#### Task prompt:
Check every line of the data for the word "held", and copy those that have it.

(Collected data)
◆ ◆ ◆ ◆

O 3.305 10.633 24.482
O 4.97 8.584 24.749
O -0.957 6.654 24.84
O -5.914 8.59 24.758
O -0.958 17.542 24.837
Hf 2.609 6.004 24.942
Hf 2.609 16.891 24.944
O 3.659 4.259 25.078
O 3.663 15.146 25.085
O -2.342 4.422 25.222
O -2.344 15.309 25.22
Hf -9.229 9.587 25.257
Hf 1.659 9.587 25.256
O 0.245 2.861 25.539
O 0.248 13.751 25.539
O -5.761 12.223 25.606
O 5.123 12.222 25.598
O -2.032 9.614 25.703
O 8.857 9.613 25.698
Hf -0.373 4.806 25.769
O -3.234 7.047 25.844
O -10.155 11.297 25.787
O 0.734 11.298 25.786
O -2.908 12.407 25.765
O 7.982 12.406 25.761
Hf -0.375 15.694 25.767
O -3.235 17.936 25.838
Hf -6.101 10.272 25.893
Hf 4.789 10.27 25.885
Hf -5.208 7.256 26.105
Hf 5.679 7.255 26.102
Hf -6.501 13.898 26.387
Hf 4.387 13.894 26.392
O 1.412 5.665 26.543
O -7.23 6.833 26.488
O 3.659 6.832 26.488
O 1.411 16.552 26.543
Hf -1.472 7.775 26.567
Hf -1.473 18.663 26.564
O 0.346 8.724 26.724
O 0.346 19.611 26.724
O -7.83 9.494 26.779
O 3.06 9.492 26.774
Hf -3.08 3.288 26.861
O -4.942 4.176 26.907
Hf -3.079 14.176 26.864
O -4.942 15.065 26.905
O 6.225 9.188 27.046
O -4.661 9.191 27.051
O 2.523 2.697 27.34
Hf -2.864 10.754 27.314
Hf 8.024 10.754 27.309
O 2.522 13.585 27.343
Hf 0.494 1.828 27.356
O -1.1 3.39 27.361
Hf 0.494 12.717 27.356
O -1.1 14.279 27.359
O -0.985 5.994 27.513
O -0.987 16.883 27.51
O -1.054 0.495 27.86
O -6.379 11.198 27.949
O 4.511 11.199 27.943
O -1.053 11.385 27.861
O -3.765 12.585 28.034
O 7.123 12.585 28.029
O -4.774 6.729 28.124
Hf 2.337 6.654 28.114
O 6.115 6.728 28.121
Hf 2.337 17.543 28.115
O -1.975 8.905 28.211
O 8.911 8.904 28.207
O -9.445 11.105 28.548
O 1.445 11.106 28.546
O -3.056 4.324 28.742
O 3.684 5.279 28.681
Hf -0.06 9.724 28.689
O -3.056 15.213 28.742
O 3.683 16.168 28.682
Hf -0.061 20.612 28.687
Hf -7.76 9.925 28.791
Hf 3.13 9.924 28.784
O -6.145 13.831 28.775
O 4.743 13.83 28.774
Hf -5.03 4.879 28.892
Hf -5.031 15.767 28.891
Hf -0.785 4.626 29.024
O -9.237 8.454 28.981
O 1.653 8.454 28.98
Hf -0.785 15.516 29.023
O 0.545 2.975 29.085
O 0.544 13.864 29.086
Hf 2.519 3.611 29.161
O 1.215 5.357 29.183
Hf -4.519 8.479 29.182
Hf 6.372 8.479 29.179
O -3.938 10.438 29.182
O 6.951 10.437 29.176
Hf 2.517 14.501 29.162
O 1.213 16.247 29.183
O -6.495 8.464 29.267
O 4.396 8.467 29.267
Hf -5.238 12.045 29.279
Hf 5.65 12.044 29.275
O -3.4 7.377 30.509
O 7.489 7.377 30.508
O -0.654 10.235 30.523
O 10.233 10.232 30.523
O -6.416 10.886 30.678
O 4.478 10.89 30.678
O -5.506 4.842 30.812
O -8.115 13.327 30.759
O 2.773 13.328 30.76
O -5.506 15.733 30.812
O -1.099 5.104 30.921
H -3.609 13.19 30.929
H 7.279 13.188 30.93
O -1.099 15.993 30.921
H 2.666 7.009 31.189
H 2.665 17.897 31.19
O -4.783 9.036 31.616
O 6.107 9.038 31.616

Relaxed structures from a DFT study of the coincidence interface of W(001) with TiN(001)

They can include metastable forms and reference structures, such as a clean host or a free molecule. Learned potentials proposed many of the starting structures, and made any amorphous part.

A slab (N36Ti36W39), relaxed in r2SCAN with the first 18 atoms held:
111
Lattice="6.3378 6.3378 0 -6.3378 6.3378 0 0 0 28.084" pbc="T T F"
Ti -0.002 2.109 22.084
Ti -2.114 4.222 22.084
N -0.002 4.222 22.084
Ti 2.111 4.222 22.084
Ti -4.227 6.334 22.084
N -2.114 6.334 22.084
Ti -0.002 6.334 22.084
N 2.111 6.334 22.084
Ti 4.224 6.334 22.084
N -4.227 8.447 22.084
Ti -2.114 8.447 22.084
N -0.002 8.447 22.084
Ti 2.111 8.447 22.084
N 4.224 8.447 22.084
N -2.114 10.559 22.084
Ti -0.002 10.559 22.084
N 2.111 10.559 22.084
N -0.002 12.672 22.084
W -0.037 0.827 7.464
W -3.21 4.009 7.46
W 3.172 4.032 7.467
W -0.385 4.409 7.462
W 0 7.214 7.462
W -3.569 7.567 7.474
W 2.764 7.57 7.47
W -0.414 10.73 7.474
W -1.765 2.605 8.926
W 1.353 2.649 8.939
W -1.826 5.829 8.92
W -4.947 5.775 8.965
W 1.4 5.777 8.952
W 4.515 5.82 8.983
W -1.779 8.943 8.979
W 1.346 8.992 8.974
W -0.196 1.029 10.535
W -3.365 4.204 10.526
W -0.199 4.222 10.522
W 2.97 4.201 10.537
W -0.194 7.368 10.53
W -0.232 10.561 10.536
W -3.399 7.388 10.557
W 2.936 7.399 10.553
W 1.355 2.642 12.138
W -1.765 2.651 12.065
W -1.768 5.777 12.067
W -4.978 5.772 12.16
W 1.363 5.785 12.158
W 4.527 5.817 12.174
W -1.812 8.945 12.175
W 1.355 8.993 12.172
W -0.272 1.267 13.65
W -3.02 4.209 13.644
W 2.842 4.197 13.633
W -0.271 7.168 13.644
W -0.231 10.56 13.628
W -3.44 7.225 13.665
W 2.912 7.533 13.662
N -2.175 4.223 15.637
Ti -0.029 4.223 15.62
N -0.038 2.064 15.661
N 2.15 4.219 15.681
N -0.038 6.381 15.662
Ti -2.099 2.139 15.781
Ti 2.04 2.169 15.775
Ti -2.096 6.31 15.781
Ti 2.04 6.272 15.776
N -4.186 6.399 15.79
N 2.15 8.384 15.786
N -0.01 10.562 15.773
N 4.229 6.312 15.921
N -2.098 8.476 15.931
Ti 0.037 8.51 15.873
Ti -2.063 10.564 15.906
Ti 2.042 10.57 15.874
Ti 0.04 12.613 15.873
Ti -0.01 2.114 17.836
Ti -2.12 4.222 17.819
N -0.012 4.222 17.771
Ti -0.01 6.332 17.84
N 0.002 0.008 17.917
N -2.108 2.122 17.885
N 2.098 2.12 17.893
N -4.218 4.224 17.902
Ti 2.098 4.221 17.865
N 4.216 4.224 17.937
N -2.108 6.324 17.887
N 2.097 6.326 17.892
Ti -4.192 6.374 17.905
Ti 4.195 6.373 17.901
Ti -2.141 8.414 17.902
N 0.003 8.439 17.917
Ti 2.145 8.412 17.902
Ti 0.001 10.562 17.931
Ti 0.004 0.007 20.012
Ti -2.112 2.114 20.015
N -0.005 2.115 20.031
Ti 2.101 2.116 20.017
Ti -4.218 4.223 20.001
N -2.111 4.222 20.031
Ti -0.006 4.223 19.994
N 2.104 4.222 20.036
Ti 4.215 4.223 20.018
Ti -2.111 6.33 20.016
N -0.005 6.329 20.031
Ti 2.101 6.329 20.015
Ti 0.005 8.437 20.013
N 2.114 8.446 20.05
N -4.224 6.337 20.05
N 4.223 6.336 20.068
N -2.115 8.446 20.069
N -0.001 10.56 20.065

A slab (N36Ti36W40), relaxed in r2SCAN with the first 18 atoms held:
112
Lattice="6.3378 6.3378 0 -6.3378 6.3378 0 0 0 28.084" pbc="T T F"
Ti -0.004 2.107 22.084
N 2.108 2.107 22.084
Ti -2.117 4.22 22.084
N -0.004 4.22 22.084
Ti 2.108 4.22 22.084
N 4.221 4.22 22.084
Ti -4.23 6.332 22.084
N -2.117 6.332 22.084
Ti -0.004 6.332 22.084
N 2.108 6.332 22.084
Ti 4.221 6.332 22.084
N 6.333 6.332 22.084
Ti -2.117 8.445 22.084
N -0.004 8.445 22.084
Ti 2.108 8.445 22.084
N 4.221 8.445 22.084
Ti -0.004 10.558 22.084
N 2.108 10.558 22.084
W 0.112 0.944 7.305
W -3.02 4.075 7.289
W 3.272 4.103 7.305
W -0.243 4.458 7.313
W 0.141 7.235 7.289
W -3.422 7.638 7.305
W 2.929 7.624 7.287
W -0.273 10.826 7.272
W -4.775 5.847 8.733
W -1.632 8.991 8.733
W -1.614 2.667 8.784
W 1.502 2.714 8.808
W 1.548 5.829 8.784
W -1.665 5.88 8.792
W 4.657 5.896 8.78
W 1.505 9.048 8.756
W -0.074 10.627 10.286
W -0.079 1.117 10.371
W -3.193 4.234 10.353
W -0.066 4.281 10.433
W 3.099 4.294 10.371
W -0.018 7.409 10.353
W -3.241 7.456 10.419
W 3.094 7.459 10.371
W -4.914 5.758 11.753
W -1.543 9.13 11.753
W -1.611 2.714 11.964
W 1.502 5.826 11.964
W 4.672 5.881 11.998
W 1.523 9.03 11.959
W 1.555 2.661 12.098
W -1.669 5.885 12.055
W -3.01 4.207 13.525
W 0.009 7.225 13.525
W 3.026 7.527 13.501
W -0.061 10.614 13.535
W -0.13 1.272 13.554
W 2.943 4.346 13.554
Ti -0.105 4.321 14.034
W -4.131 6.501 14.011
W -2.285 8.346 14.011
N -0.054 2.046 15.622
N -2.155 4.201 15.565
N 2.17 4.27 15.622
N 0.014 6.37 15.565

◆ ◆ ◆ ◆

#### Task response:
A slab (N36Ti36W39), relaxed in r2SCAN with the first 18 atoms held:
A slab (N36Ti36W40), relaxed in r2SCAN with the first 18 atoms held:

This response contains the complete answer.